**What needs to be done**
Since only part of the records is wanted, repeat exactly the lines from the one containing "Ga<sub>2</sub>GeO<sub>4</sub> (Ama2) by" through the last line, both included.

Information provided START

Output of a DFT surrogate for materials that may not exist (not simulated directly).

With ML-r²SCAN+rVV10 with HSE06 band edges, we obtain for an Al-on-Hg substitution in ordered Hg₀.₂₅Cd₀.₇₅Te (P-43m) (remark: further charges may be stable) an acceptor ionization energy (0/-) of 1.38 eV. Calculations on interstitial H in ZnTiO3 (R3c) with ML-HSE06 (remark: further charges may be stable) yield an acceptor ionization energy (0/-) of 4.29 eV. Calculations on a Gd-on-Ce substitution in CeAgSe₂ (P-3m1) with ML-r²SCAN with HSE06 band edges (remark: further charges may be stable; 4f levels left out) yield an acceptor ionization energy (0/-) of 1.47 eV. With ML-r²SCAN with HSE06 band edges, we obtain for a F vacancy in SnKCsF₆ (P312) (remark: further charges may be stable) an acceptor ionization energy (0/-) of 5.88 eV. With ML-HSE06, we obtain for a C-on-N substitution in ordered Hf₀.₇₅Ti₀.₂₅ThTa₂N₆ (P-1) (remark: further charges may be stable) an acceptor ionization energy (0/-) of 0.45 eV. With ML-DD-RSH-CAM, we obtain for C on Se's site in AgGa4P3Se2 (C2) (remark: further charges may be stable) an acceptor ionization energy (0/-) of 0.24 eV. Calculations on an I vacancy in AgInPa₂I₁₂ (C2/m) with ML-r²SCAN+rVV10 with HSE06 band edges (remark: further charges may be stable) yield an acceptor ionization energy (0/-) of 1.45 eV. With ML-r²SCAN with HSE06 band edges, we obtain for a Ge-on-S antisite defect in Mg₂GeS₄ (I-42m) (remark: further charges may be stable) an acceptor ionization energy (0/-) of 2.87 eV. With ML-HSE06, we obtain for a C-on-As substitution in Zn₂CaAs₂ (P-3m1) (remark: further charges may be stable) an acceptor ionization energy (0/-) of 0.00 eV. Calculations on a Ga-on-Ge substitution in krieselite (Al₂GeO₄F₂) with ML-r²SCAN with HSE06 band edges (remark: further charges may be stable) yield an acceptor ionization energy (0/-) of 2.16 eV. Calculations on a Li-on-Zn substitution in ZnCd₂Se₃ (Imm2) with ML-HSE06 (remark: further charges may be stable) yield an acceptor ionization energy (0/-) of 0.03 eV. Calculations on O on P's site in Mg2Si2AsP3 (C2) with ML-r²SCAN with HSE06 band edges (remark: further charges may be stable) yield an acceptor ionization energy (0/-) of 1.40 eV. Calculations on Nb vacancy in Sr2TlNbO6 (P21/c) with ML-r²SCAN with HSE06 band edges (remark: further charges may be stable) yield an acceptor ionization energy (0/-) of 1.72 eV. With ML-r²SCAN with HSE06 band edges, we obtain for a Sc-on-La substitution in lanthana (Ia-3) (remark: further charges may be stable) an acceptor ionization energy (0/-) of 4.84 eV. With ML-r²SCAN with HSE06 band edges, we obtain for K on Ra's site in RaLa2ZnO5 (I4/mcm) (remark: further charges may be stable) an acceptor ionization energy (0/-) of 0.51 eV. With ML-HSE06, we obtain for N on O's site in Mg6TiO8 (Fm-3m) (remark: further charges may be stable) an acceptor ionization energy (0/-) of 2.09 eV.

Approximate values from a learned model for possibly hypothetical materials (not first-principles results)

ML-r2SCAN predicts that HfH2 on Si(111), with segregated Sb has an interfacial energy of 0.96 J/m2. ML-r2SCAN gives a solid solution of zirconium in titanium at a temperature of 400 K a ΔG_seg (bulk → GB) of -0.17 eV.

Output of a DFT surrogate for real and hypothetical materials

| Compound | Symmetry | Functional | σ_abs/V for a small spherical nanoparticle in water at λ = 400–700 nm [μm²/μm³] |
|---|---|---|---|
| tetragonal Ta2WAu | P4/nmm | ML-r2SCAN meta-GGA | 11 |
| orthorhombic Sr4Au3In | Pmm2 | ML-r2SCAN meta-GGA | 38 |
| LaNi2Mg | P63/mmc | ML-r2SCAN meta-GGA | 18 |
| Sc6GeAs2Te3 | C2/m | ML-r2SCAN meta-GGA | 13 |
| La4CoRu3Si4 | P-4m2 | ML-r2SCAN meta-GGA | 15 |
| orthorhombic CaMgAuAl | Amm2 | ML-r2SCAN meta-GGA | 17 |
| orthorhombic Ba2AsTeSe2 | Cmc21 | ML-r2SCAN meta-GGA | 11 |
| tetragonal ScRu2IrB | P4/mmm | ML-r2SCAN meta-GGA | 7.4 |
| monoclinic Ho3Cu4Al2 | C2/m | ML-r2SCAN meta-GGA | 27 |
| BiSbP | Cm | ML-r2SCAN+rVV10 | 8.2 |
| orthorhombic La2Pt9Zn16 | Immm | ML-r2SCAN meta-GGA | 21 |
| ScTcSe4 | Cm | ML-r2SCAN+rVV10 | 10 |
| Ta3V2Ni18Pt | P4/mmm | ML-r2SCAN meta-GGA | 8.7 |
| cubic WNi4Rh | F-43m | ML-r2SCAN meta-GGA | 8.7 |
| triclinic Th3Ti7Al44Ga14 | P-1 | ML-r2SCAN meta-GGA | 8.8 |
| monoclinic La2Sc3Ni5 | P21/m | ML-r2SCAN meta-GGA | 16 |
| orthorhombic Sc2ZrCd5 | Pbam | ML-r2SCAN meta-GGA | 20 |
| triclinic ZrIn2Ga8PtRh | P-1 | ML-r2SCAN meta-GGA | 11 |
| hexagonal Mn2AlInIr2Ru2 | P63mc | ML-r2SCAN meta-GGA | 11 |
| monoclinic LiNb3In12 | C2 | ML-r2SCAN meta-GGA | 10 |
| tetragonal HfNb4Mn5 | P4/mmm | ML-r2SCAN meta-GGA | 6.9 |
| SrLa2Al2 | P4/mbm | ML-r2SCAN meta-GGA | 26 |
| monoclinic Sr2CuP2 | C2/m | ML-r2SCAN+rVV10 | 10 |
| monoclinic HfPa9Al3Ge | P2/m | ML-r2SCAN meta-GGA | 12 |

Crystal; Space group; Theory; Remark; Result
Si(001) covered by LaIr5, with Mo segregated at the interface; -; ML-DFT-r2SCAN; -; interface energy E_int -1.25 J/m2
TiAl3(001)/LaCuOS(001) Schottky contact; -; ML-r2SCAN+rVV10 with HSE06 band edges; this method failed a lab check; n-type SBH 1.58 eV
junction between β-(AlxGa1−x)2O3 (x = 0.375) and β-AlxIn1−xGaO3 (x = 0.75), strained to β-In0.25Ga1.75O3 (−201); -; an ML model of a dielectric-dependent hybrid with spin–orbit coupling; this method failed a lab check; conduction band step from β-Al0.75Ga1.25O3 to β-Al0.75In0.25GaO3 -0.01 eV
Hg8GeSi2As2Se7; No. 25; ML-DFT-r2SCAN; -; average LTC at 300 K excluding isotope scattering, from r2SCAN Boltzmann transport calculations 0.36 W/mK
Crystal; Space group; Case; Functional; IP [eV]
ScZrF7 (scandium zirconium fluoride); P21; (011)-oriented surface, from the bulk band edges; ML-HSE06; 12.06
Ni3(AsO4)2; P-1; (001) surface, from the bulk band edges; ML-r²SCAN; 6.62
InFe3SeO4F10(301) surface; P-1; from the bulk band edges; ML-HSE06; 10.07
C15H15FN4O2S2(110) surface; P-1; from the bulk band edges; ML-HSE06; 6.00
CsNbO3 (cesium niobium oxide); P4mm; (111)-oriented surface, from the bulk band edges; ML-HSE06; 6.02
Tutton salt Tl2Zn(SeO4)2·6H2O(100) surface; -; from the bulk band edges; ML-HSE06; 7.54
AsOS3(011) surface; P21/c; from the bulk band edges; ML-HSE06; 6.50
Ra2Y2O5 (radium yttrium oxide); C2/m; (100)-oriented surface, from the bulk band edges; ML-r²SCAN; 3.14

Task: estimate the ML-DFT (r2SCAN) result for rubidium tin fluoride (Rb$_{2}$SnF$_{6}$) [P$\bar{3}$m1].
Answer: estimated E$_{gap}$ 6.56 eV

Q: What does an ML model of a dielectric-dependent hybrid+SOC give for β-AlIn0.25Ga0.75O3/β-AlGaO3 on β-Al0.5Ga1.5O3(−201) (remark: this method failed a lab check)?
A: The conduction band offset (β-AlGaO$_{3}$ relative to β-AlIn$_{0.25}$Ga$_{0.75}$O$_{3}$) is 0.22 eV.

Task: estimate the ML-r²SCAN+rVV10 with HSE06 band edges result for a hexagonal La(0001)/Ag$_{3}$AsSe$_{3}$(11$\bar{2}$0) Schottky contact (remark: this method failed a lab check).
Answer: electron barrier height 0.66 eV

Q: What does ML-r²SCAN+U give for V$_{P}$[0] in CaO$_{10}$P$_{2}$Ti$_{2}$ [P2$_{1}$/c] (P-rich growth conditions)?
A: The formation enthalpy is 12.80 eV.

Task: estimate the ML-DFT (r2SCAN) result for the a-SiO$_{2}$/Pt$_{3}$Pb interface (remark: a learned potential made the glass; this method failed a lab check).
Answer: effective gate work function φ$_{m}$,eff 4.30 eV

Q: What does ML-DFT (r2SCAN) give for a (10$\bar{1}$0) slab of B$_{2}$GeO$_{4}$ [R$\bar{3}$]?
A: The VBM depth below vacuum is 6.36 eV.

Task: estimate the ML-r²SCAN+rVV10 result for CaCdTe2 [R-3m] (remark: without LO-TO splitting).
Answer: highest optical phonon frequency at Γ 193 cm⁻¹

Task: estimate the ML-hybrid DFT (HSE06) result for Li2Si12O25 [P1] (remark: without LO-TO splitting).
Answer: highest optical phonon frequency at Γ 1294 cm⁻¹

Q: What does ML-hybrid DFT (HSE06) give for CaSbSe$_{4}$Y [P2$_{1}$]?
A: The estimated E$_{gap}$ is 1.46 eV.

Q: What does ML-r²SCAN+rVV10 give for a-Ta$_{0.57}$Al$_{0.27}$Zr$_{0.11}$Ca$_{0.05}$O$_{2.1}$ (remark: a learned potential made the glass)?
A: The E is 102 GPa.

Q: What does ML-r²SCAN+rVV10 give for C$_{12}$H$_{14}$Br$_{2}$F$_{2}$PdS [P$\bar{1}$]?
A: The heat of formation is -0.20 eV atom⁻¹.

Task: estimate the ML-r²SCAN+rVV10 with HSE06 band edges result for a ScNi$_{2}$(111)/cubic C(111) Schottky contact (remark: this method failed a lab check).
Answer: electron barrier height 4.24 eV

Nb3NiIr3Pd3Au2 (Immm) by ML-r2SCAN meta-GGA -> longitudinal sound velocity 4.91 km/s
Pd6SbTe2 (I4mm) by ML-r2SCAN meta-GGA -> longitudinal sound velocity 3.73 km/s
Na<sub>4</sub>Sc<sub>2</sub>Zn<sub>6</sub>InPt<sub>9</sub> (Cmmm) by ML-r2SCAN meta-GGA -> longitudinal sound velocity 3.66 km/s
Ti5RhSb6 (Cmmm) by ML-r2SCAN meta-GGA -> longitudinal sound velocity 4.88 km/s
NbCrSn<sub>4</sub> (P-4m2) by ML-r2SCAN meta-GGA -> longitudinal sound velocity 4.40 km/s
Ga<sub>2</sub>GeO<sub>4</sub> (Ama2) by ML-r2SCAN meta-GGA -> longitudinal sound velocity 4.43 km/s
Zr<sub>4</sub>FeMg<sub>3</sub> (I4/mmm) by ML-r2SCAN meta-GGA -> longitudinal sound velocity 4.93 km/s
SrCrP<sub>2</sub>O<sub>7</sub> (P-1) by ML-r2SCAN+U -> longitudinal sound velocity 5.58 km/s
Co<sub>14</sub>Al (R-3) by ML-r2SCAN meta-GGA -> longitudinal sound velocity 6.04 km/s
Sn<sub>3</sub>Hg<sub>2</sub>PbS<sub>10</sub> (I4/mmm) by ML-r2SCAN+rVV10 -> longitudinal sound velocity 3.67 km/s
PrFe2P2 (I4/mmm) by ML-r2SCAN meta-GGA -> longitudinal sound velocity 5.17 km/s
SiMo (Cmmm) by ML-r2SCAN meta-GGA -> longitudinal sound velocity 7.40 km/s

Information provided END

**Exercise result**
Ga<sub>2</sub>GeO<sub>4</sub> (Ama2) by ML-r2SCAN meta-GGA -> longitudinal sound velocity 4.43 km/s
Zr<sub>4</sub>FeMg<sub>3</sub> (I4/mmm) by ML-r2SCAN meta-GGA -> longitudinal sound velocity 4.93 km/s
SrCrP<sub>2</sub>O<sub>7</sub> (P-1) by ML-r2SCAN+U -> longitudinal sound velocity 5.58 km/s
Co<sub>14</sub>Al (R-3) by ML-r2SCAN meta-GGA -> longitudinal sound velocity 6.04 km/s
Sn<sub>3</sub>Hg<sub>2</sub>PbS<sub>10</sub> (I4/mmm) by ML-r2SCAN+rVV10 -> longitudinal sound velocity 3.67 km/s
PrFe2P2 (I4/mmm) by ML-r2SCAN meta-GGA -> longitudinal sound velocity 5.17 km/s
SiMo (Cmmm) by ML-r2SCAN meta-GGA -> longitudinal sound velocity 7.40 km/s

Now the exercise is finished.